TASK DESCRIPTION:
Your answer should be the lines below from the one with "First-principles data" to the one with "Within MACE-MPA-0 (machine-learned potential), Ir₂RhAl₃", both included, given again exactly and with nothing added.

DATA UNDER STUDY:

Start of Block

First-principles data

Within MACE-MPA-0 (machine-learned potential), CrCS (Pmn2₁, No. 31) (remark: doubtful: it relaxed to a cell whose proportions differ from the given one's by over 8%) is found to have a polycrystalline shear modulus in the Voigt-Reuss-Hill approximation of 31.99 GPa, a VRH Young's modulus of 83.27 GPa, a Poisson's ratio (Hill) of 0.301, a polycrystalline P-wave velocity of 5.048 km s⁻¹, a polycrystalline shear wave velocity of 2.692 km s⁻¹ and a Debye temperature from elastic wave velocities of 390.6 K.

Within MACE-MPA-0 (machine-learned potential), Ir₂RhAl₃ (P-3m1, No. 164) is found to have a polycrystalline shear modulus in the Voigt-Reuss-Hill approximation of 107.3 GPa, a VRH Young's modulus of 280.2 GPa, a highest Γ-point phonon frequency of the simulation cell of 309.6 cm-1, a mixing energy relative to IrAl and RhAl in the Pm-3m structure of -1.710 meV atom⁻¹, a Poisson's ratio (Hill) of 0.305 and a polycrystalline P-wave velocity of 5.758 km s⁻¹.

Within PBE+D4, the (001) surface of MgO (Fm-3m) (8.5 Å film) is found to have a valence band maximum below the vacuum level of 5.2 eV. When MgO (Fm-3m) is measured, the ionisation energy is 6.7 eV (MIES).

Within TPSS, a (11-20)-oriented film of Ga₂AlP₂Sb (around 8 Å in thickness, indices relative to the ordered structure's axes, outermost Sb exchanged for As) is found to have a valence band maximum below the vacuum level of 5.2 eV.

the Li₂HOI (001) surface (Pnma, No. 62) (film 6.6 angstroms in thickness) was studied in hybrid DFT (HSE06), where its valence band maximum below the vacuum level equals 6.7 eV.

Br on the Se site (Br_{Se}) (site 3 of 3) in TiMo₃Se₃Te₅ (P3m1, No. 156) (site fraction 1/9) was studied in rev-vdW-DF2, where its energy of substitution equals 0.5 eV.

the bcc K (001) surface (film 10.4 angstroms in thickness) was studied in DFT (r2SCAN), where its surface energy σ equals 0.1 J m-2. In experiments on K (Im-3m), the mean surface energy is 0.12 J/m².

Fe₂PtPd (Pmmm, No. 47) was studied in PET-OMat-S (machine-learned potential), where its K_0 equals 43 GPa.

End of Block
Start of Block

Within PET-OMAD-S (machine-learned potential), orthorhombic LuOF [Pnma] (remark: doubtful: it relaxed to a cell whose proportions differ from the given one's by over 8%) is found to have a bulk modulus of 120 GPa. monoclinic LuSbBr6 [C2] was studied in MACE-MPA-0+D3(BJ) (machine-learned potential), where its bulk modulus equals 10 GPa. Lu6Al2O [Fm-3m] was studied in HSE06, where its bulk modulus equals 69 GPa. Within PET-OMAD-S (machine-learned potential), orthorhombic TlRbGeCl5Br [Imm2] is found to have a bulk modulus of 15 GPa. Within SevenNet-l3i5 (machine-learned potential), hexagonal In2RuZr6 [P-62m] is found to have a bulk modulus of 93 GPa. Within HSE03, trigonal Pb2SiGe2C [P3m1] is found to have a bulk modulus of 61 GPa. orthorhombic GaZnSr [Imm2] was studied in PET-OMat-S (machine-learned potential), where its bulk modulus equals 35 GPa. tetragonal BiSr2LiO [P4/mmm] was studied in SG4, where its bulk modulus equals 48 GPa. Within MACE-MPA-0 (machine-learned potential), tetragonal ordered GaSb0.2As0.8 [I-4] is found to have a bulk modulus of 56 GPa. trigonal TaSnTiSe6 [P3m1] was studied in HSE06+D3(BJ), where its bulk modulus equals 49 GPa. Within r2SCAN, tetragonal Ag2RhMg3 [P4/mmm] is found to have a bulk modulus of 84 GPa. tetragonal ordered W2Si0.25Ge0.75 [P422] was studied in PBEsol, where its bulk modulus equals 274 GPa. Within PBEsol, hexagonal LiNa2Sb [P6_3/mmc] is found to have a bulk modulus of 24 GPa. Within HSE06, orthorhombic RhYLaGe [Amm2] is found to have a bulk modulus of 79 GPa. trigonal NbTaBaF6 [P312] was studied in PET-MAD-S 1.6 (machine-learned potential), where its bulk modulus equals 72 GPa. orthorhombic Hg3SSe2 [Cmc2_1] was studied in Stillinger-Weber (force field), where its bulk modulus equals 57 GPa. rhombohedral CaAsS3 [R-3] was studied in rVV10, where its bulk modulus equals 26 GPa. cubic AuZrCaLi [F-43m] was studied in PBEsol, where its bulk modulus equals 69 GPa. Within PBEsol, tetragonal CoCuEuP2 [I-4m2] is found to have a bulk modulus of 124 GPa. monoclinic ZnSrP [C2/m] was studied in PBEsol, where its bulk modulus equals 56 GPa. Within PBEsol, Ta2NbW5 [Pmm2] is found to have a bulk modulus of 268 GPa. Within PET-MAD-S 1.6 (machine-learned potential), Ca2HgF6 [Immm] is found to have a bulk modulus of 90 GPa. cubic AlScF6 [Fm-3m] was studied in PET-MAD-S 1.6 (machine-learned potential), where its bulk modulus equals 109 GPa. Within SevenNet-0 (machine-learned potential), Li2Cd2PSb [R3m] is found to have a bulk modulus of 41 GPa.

End of Block
Start of Block

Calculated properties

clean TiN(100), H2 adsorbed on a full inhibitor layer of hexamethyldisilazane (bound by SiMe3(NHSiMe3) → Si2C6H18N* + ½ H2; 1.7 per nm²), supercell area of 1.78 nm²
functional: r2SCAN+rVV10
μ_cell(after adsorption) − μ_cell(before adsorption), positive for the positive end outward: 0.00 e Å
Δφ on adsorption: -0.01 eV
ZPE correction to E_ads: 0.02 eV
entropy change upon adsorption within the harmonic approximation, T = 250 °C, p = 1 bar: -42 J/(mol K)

End of Block

TASK OUTPUT:
First-principles data

Within MACE-MPA-0 (machine-learned potential), CrCS (Pmn2₁, No. 31) (remark: doubtful: it relaxed to a cell whose proportions differ from the given one's by over 8%) is found to have a polycrystalline shear modulus in the Voigt-Reuss-Hill approximation of 31.99 GPa, a VRH Young's modulus of 83.27 GPa, a Poisson's ratio (Hill) of 0.301, a polycrystalline P-wave velocity of 5.048 km s⁻¹, a polycrystalline shear wave velocity of 2.692 km s⁻¹ and a Debye temperature from elastic wave velocities of 390.6 K.

Within MACE-MPA-0 (machine-learned potential), Ir₂RhAl₃ (P-3m1, No. 164) is found to have a polycrystalline shear modulus in the Voigt-Reuss-Hill approximation of 107.3 GPa, a VRH Young's modulus of 280.2 GPa, a highest Γ-point phonon frequency of the simulation cell of 309.6 cm-1, a mixing energy relative to IrAl and RhAl in the Pm-3m structure of -1.710 meV atom⁻¹, a Poisson's ratio (Hill) of 0.305 and a polycrystalline P-wave velocity of 5.758 km s⁻¹.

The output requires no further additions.